[WORK REQUEST]:
Leave out every line before the one containing "Calculations on Ru(0001)", and set down that line and the rest through the end of the listing exactly.

[ENTRIES SUPPLIED]:

Learned estimates of DFT results for real and hypothetical materials (not first-principles results):

With ML-r²SCAN+rVV10, we obtain for Na(110) on top of KBr(110) (rock salt structure) (remark: this method failed a lab check) an ideal work of separation of 0.23 J/m².
With ML-r²SCAN+rVV10, we obtain for V(110) on Nb2C(0001) (anti-CdI2 structure) (remark: this method failed a lab check) an ideal work of separation of 5.25 J/m².
With ML-r²SCAN+rVV10, we obtain for Tl(0001) on top of HfO2(001) (tetragonal zirconia structure) (remark: this method failed a lab check) an ideal work of separation of 0.43 J/m².
With ML-r²SCAN+rVV10, we obtain for CuAu(101) on LaGaO3(120) (orthorhombic perovskite structure) (remark: this method failed a lab check) an ideal work of separation of 1.00 J/m².
With ML-r²SCAN+rVV10, we obtain for NiAl(110) on top of SnO(001) (litharge structure) (remark: this method failed a lab check) an ideal work of separation of 1.02 J/m².
Calculations on TiN(001) on top of SrMoO4(001) (scheelite structure) with ML-r²SCAN+rVV10 (remark: this method failed a lab check) yield an ideal work of separation of 0.86 J/m².
Calculations on In(101) on MoO3(100) (molybdite structure) with ML-r²SCAN+rVV10 (remark: this method failed a lab check) yield an ideal work of separation of 0.72 J/m².
Calculations on Au(001) on top of Ca-terminated CaZrO3(010) (orthorhombic perovskite structure) with ML-r²SCAN+rVV10 (remark: this method failed a lab check) yield an ideal work of separation of 0.93 J/m².
Calculations on Os(0001) on K-ended KMgF3(001) (cubic perovskite structure) with ML-r²SCAN+rVV10 (remark: this method failed a lab check) yield an ideal work of separation of 0.33 J/m².
With ML-r²SCAN+rVV10, we obtain for CuAu(101) on top of Si3N4(10−10) (β-silicon nitride structure) (remark: this method failed a lab check) an ideal work of separation of 1.68 J/m².
Calculations on Au(001) on top of NbB(111) (CrB structure) with ML-r²SCAN+rVV10 (remark: this method failed a lab check) yield an ideal work of separation of 3.09 J/m².
With ML-r²SCAN+rVV10, we obtain for Ga(010) on top of Li2CO3(001) (zabuyelite structure) (remark: this method failed a lab check) an ideal work of separation of 0.23 J/m².
With ML-r²SCAN+rVV10, we obtain for La(111) on Nb2C(01−12) (anti-CdI2 structure) (remark: this method failed a lab check) an ideal work of separation of 2.85 J/m².
With ML-r²SCAN+rVV10, we obtain for Os(0001) on top of La2O3(0001) (A-type sesquioxide structure) (remark: this method failed a lab check) an ideal work of separation of 1.27 J/m².
With ML-r²SCAN+rVV10, we obtain for Au(001) on top of V2O5(001) (shcherbinaite structure) (remark: this method failed a lab check) an ideal work of separation of 0.56 J/m².
Calculations on Ag(001) on top of Li3PO4(010) (lithiophosphate structure) with ML-r²SCAN+rVV10 (remark: this method failed a lab check) yield an ideal work of separation of 0.50 J/m².
With ML-r²SCAN+rVV10, we obtain for AgMg(110) on top of TaN(11−20) (ε-TaN structure) (remark: this method failed a lab check) an ideal work of separation of 1.57 J/m².
Calculations on Mg(0001) on top of NaTaO3(010) (orthorhombic perovskite structure) with ML-r²SCAN+rVV10 (remark: this method failed a lab check) yield an ideal work of separation of 0.57 J/m².
Calculations on Ag(111) on top of WB(112) (α-MoB structure) with ML-r²SCAN+rVV10 (remark: this method failed a lab check) yield an ideal work of separation of 2.37 J/m².
Calculations on Ni(001) on SrF2(111) (fluorite structure) with ML-r²SCAN+rVV10 (remark: this method failed a lab check) yield an ideal work of separation of 0.62 J/m².
With ML-r²SCAN+rVV10, we obtain for Ni(111) on top of VN(001) (rock salt structure) (remark: this method failed a lab check) an ideal work of separation of 2.58 J/m².
With ML-r²SCAN+rVV10, we obtain for Zn(0001) on top of LaScO3(001) (orthorhombic perovskite structure) (remark: this method failed a lab check) an ideal work of separation of 0.85 J/m².
Calculations on Y(0001) on top of ZrO2(−111) (baddeleyite structure) with ML-r²SCAN+rVV10 (remark: this method failed a lab check) yield an ideal work of separation of 2.13 J/m².
Calculations on Ni(111) on top of KBr(001) (rock salt structure) with ML-r²SCAN+rVV10 (remark: this method failed a lab check) yield an ideal work of separation of 0.50 J/m².
Calculations on Ru(0001) on Ti-ended Ti5Si3(0001) (Mn5Si3 structure) with ML-r²SCAN+rVV10 (remark: this method failed a lab check) yield an ideal work of separation of 4.52 J/m².
Calculations on Nb(110) on top of SrMoO4(112) (scheelite structure) with ML-r²SCAN+rVV10 (remark: this method failed a lab check) yield an ideal work of separation of 1.71 J/m².
Calculations on Rh(001) on top of KCl(001) (rock salt structure) with ML-r²SCAN+rVV10 (remark: this method failed a lab check) yield an ideal work of separation of 0.57 J/m².
With ML-r²SCAN+rVV10, we obtain for Ir(111) on top of Nb2O5(110) (B-type pentoxide structure) (remark: this method failed a lab check) an ideal work of separation of 1.23 J/m².
Calculations on Au(111) on Ca-ended CaSnO3(010) (orthorhombic perovskite structure) with ML-r²SCAN+rVV10 (remark: this method failed a lab check) yield an ideal work of separation of 0.81 J/m².
Calculations on Pt3Sn(111) on top of Ta2C(01−12) (anti-CdI2 structure) with ML-r²SCAN+rVV10 (remark: this method failed a lab check) yield an ideal work of separation of 4.07 J/m².
With ML-r²SCAN+rVV10, we obtain for Cu(111) on top of SiO2(001) (α-cristobalite structure) (remark: this method failed a lab check) an ideal work of separation of 1.62 J/m².
With ML-r²SCAN+rVV10, we obtain for Ni(001) on LaOBr(001) (matlockite structure) (remark: this method failed a lab check) an ideal work of separation of 0.66 J/m².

[EXPECTED ANSWER]:
Calculations on Ru(0001) on Ti-ended Ti5Si3(0001) (Mn5Si3 structure) with ML-r²SCAN+rVV10 (remark: this method failed a lab check) yield an ideal work of separation of 4.52 J/m².
Calculations on Nb(110) on top of SrMoO4(112) (scheelite structure) with ML-r²SCAN+rVV10 (remark: this method failed a lab check) yield an ideal work of separation of 1.71 J/m².
Calculations on Rh(001) on top of KCl(001) (rock salt structure) with ML-r²SCAN+rVV10 (remark: this method failed a lab check) yield an ideal work of separation of 0.57 J/m².
With ML-r²SCAN+rVV10, we obtain for Ir(111) on top of Nb2O5(110) (B-type pentoxide structure) (remark: this method failed a lab check) an ideal work of separation of 1.23 J/m².
Calculations on Au(111) on Ca-ended CaSnO3(010) (orthorhombic perovskite structure) with ML-r²SCAN+rVV10 (remark: this method failed a lab check) yield an ideal work of separation of 0.81 J/m².
Calculations on Pt3Sn(111) on top of Ta2C(01−12) (anti-CdI2 structure) with ML-r²SCAN+rVV10 (remark: this method failed a lab check) yield an ideal work of separation of 4.07 J/m².
With ML-r²SCAN+rVV10, we obtain for Cu(111) on top of SiO2(001) (α-cristobalite structure) (remark: this method failed a lab check) an ideal work of separation of 1.62 J/m².
With ML-r²SCAN+rVV10, we obtain for Ni(001) on LaOBr(001) (matlockite structure) (remark: this method failed a lab check) an ideal work of separation of 0.66 J/m².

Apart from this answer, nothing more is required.